## [Task to complete]
Where the listing below has a line with "second 0.71 eV", write out exactly that line and every line after it, stopping after the line with "- LiGaO2(100) (β-NaFeO2".

## [Material for the task]
Within ML-r2SCAN+rVV10 with HSE06 band edges, rhombohedral AlF₃(01-12)/monoclinic CaGa₄O₇(20-1) is found to have a VBO (AlF₃ relative to CaGa₄O₇) of -3.7 eV.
- B–Nb–Ta–O glass (25 at.% B, 9.3 at.% Nb, 1.4 at.% Ta and 64.3 at.% O): ML-DFT-r2SCAN (remark: a learned potential made the glass) static dielectric constant 8.0
- a-Al0.5Lu0.5O1.29N0.14–GaN interface: ML-r2SCAN with hybrid band edges (remark: a learned potential made the glass; this method failed a lab check) electron barrier 1.76 eV
- Sr4HfGe3O12 in P3m1: ML-DFT-r2SCAN shear modulus 104 GPa
- In0.6875Al0.3125As0.6875Sb0.3125/Al0.4375Ga0.5625As0.125Sb0.875 on InAs(001): ML-HSE06 + spin-orbit coupling (remark: this method failed a lab check) electron barrier from the first layer into the second 0.71 eV
- BaZn2(AsO4)2 in P21/c, substitutional sodium on the barium site: ML-DD-RSH-CAM (remark: further charges may be stable) transition level above valence band (+1/0) 1.57 eV
- Eu4MgC3O12 in P-1: ML-DFT-r2SCAN plasma frequency 0.27 eV
- LiGaO2(100) (β-NaFeO2 type) covered by V(110): ML-r2SCAN+rVV10 (remark: this method failed a lab check) work of separation 3.03 J/m²
- V4PtB4 in Immm, (011) surface: ML-DFT-r2SCAN surface energy 3.12 J/m2
- SrZr0.25Sn0.75O3/LaGaO3 on K0.5Ag0.5NbO3(001): an ML model of a dielectric-dependent hybrid + spin-orbit coupling (remark: this method failed a lab check) hole barrier from the first layer into the second -0.62 eV
- amorphous K64Si19Ca17 oxide: ML-r2SCAN+rVV10 (remark: a learned potential made the glass) density 2.87 g/cm³
- AgCuGaTe3 in Cc, (110) surface: ML-r2SCAN+rVV10 surface energy 0.46 J/m2
- Si–K–O–N glass (28.9 at.% Si, 17.7 at.% K, 26.7 at.% O and 26.7 at.% N): ML-r2SCAN+rVV10 (remark: a learned potential made the glass) formation energy -1.85 eV/atom
- beta-K2SO4-type Rb2MoO4, (210) surface: ML-r2SCAN+rVV10 surface energy 0.36 J/m2
- Nb3Sn3C5 in P63/mmc, Sn and Nb on each other's sites, charge: 0: ML-DFT-r2SCAN energy to exchange two nearby atoms 4.27 eV
- AgInO2(01-12)/CaTiO3(010) heterointerface: ML-r2SCAN+rVV10 with HSE06 band edges valence offset (film less substrate) 1.15 eV
- Li2Cu2ZrSe4 in P-1, (21-2) surface: ML-r2SCAN+rVV10 ionization potential 4.75 eV
- Cs2HgO2(001) grown on SiGe(110): ML-r2SCAN+rVV10 (remark: this method failed a lab check) work of separation 0.29 J/m²
- KxAg1−xTaO3 (x = 0.5)/SrSnxTi1−xO3 (x = 0.25) interface on a (001) SrTiO3 substrate: an ML model of a dielectric-dependent hybrid + spin-orbit coupling (remark: this method failed a lab check) electron barrier from the first layer into the second 0.00 eV
- RhAgP in Pnma: ML-DFT-r2SCAN plasma frequency 3.71 eV
- Bi2SbAsS6 in P-3: ML-r2SCAN+rVV10 (remark: without LO-TO splitting) highest zone-center phonon 330 cm-1
- AgBe2InSe4 in I-4, substitutional aluminum on the beryllium site: an ML model of the study of a defect (r2SCAN, against HSE06's band edges) (remark: further charges may be stable) defect's formation energy in mid-gap, under the growth that favours it 0.30 eV
- YSb on InGaAs2(001): ML-DFT-r2SCAN interface energy 0.02 J/m²
- Si1−xGex (x = 0.53125)/Si1−xGex (x = 0.40625) interface on a (001) Si0.25Ge0.75 substrate: ML-HSE06 + spin-orbit coupling (remark: this method failed a lab check) hole barrier from the first layer into the second 0.06 eV
- FeGe2Au in P-3: ML-DFT-r2SCAN estimated band gap 0.00 eV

## [Task result]
- In0.6875Al0.3125As0.6875Sb0.3125/Al0.4375Ga0.5625As0.125Sb0.875 on InAs(001): ML-HSE06 + spin-orbit coupling (remark: this method failed a lab check) electron barrier from the first layer into the second 0.71 eV
- BaZn2(AsO4)2 in P21/c, substitutional sodium on the barium site: ML-DD-RSH-CAM (remark: further charges may be stable) transition level above valence band (+1/0) 1.57 eV
- Eu4MgC3O12 in P-1: ML-DFT-r2SCAN plasma frequency 0.27 eV
- LiGaO2(100) (β-NaFeO2 type) covered by V(110): ML-r2SCAN+rVV10 (remark: this method failed a lab check) work of separation 3.03 J/m²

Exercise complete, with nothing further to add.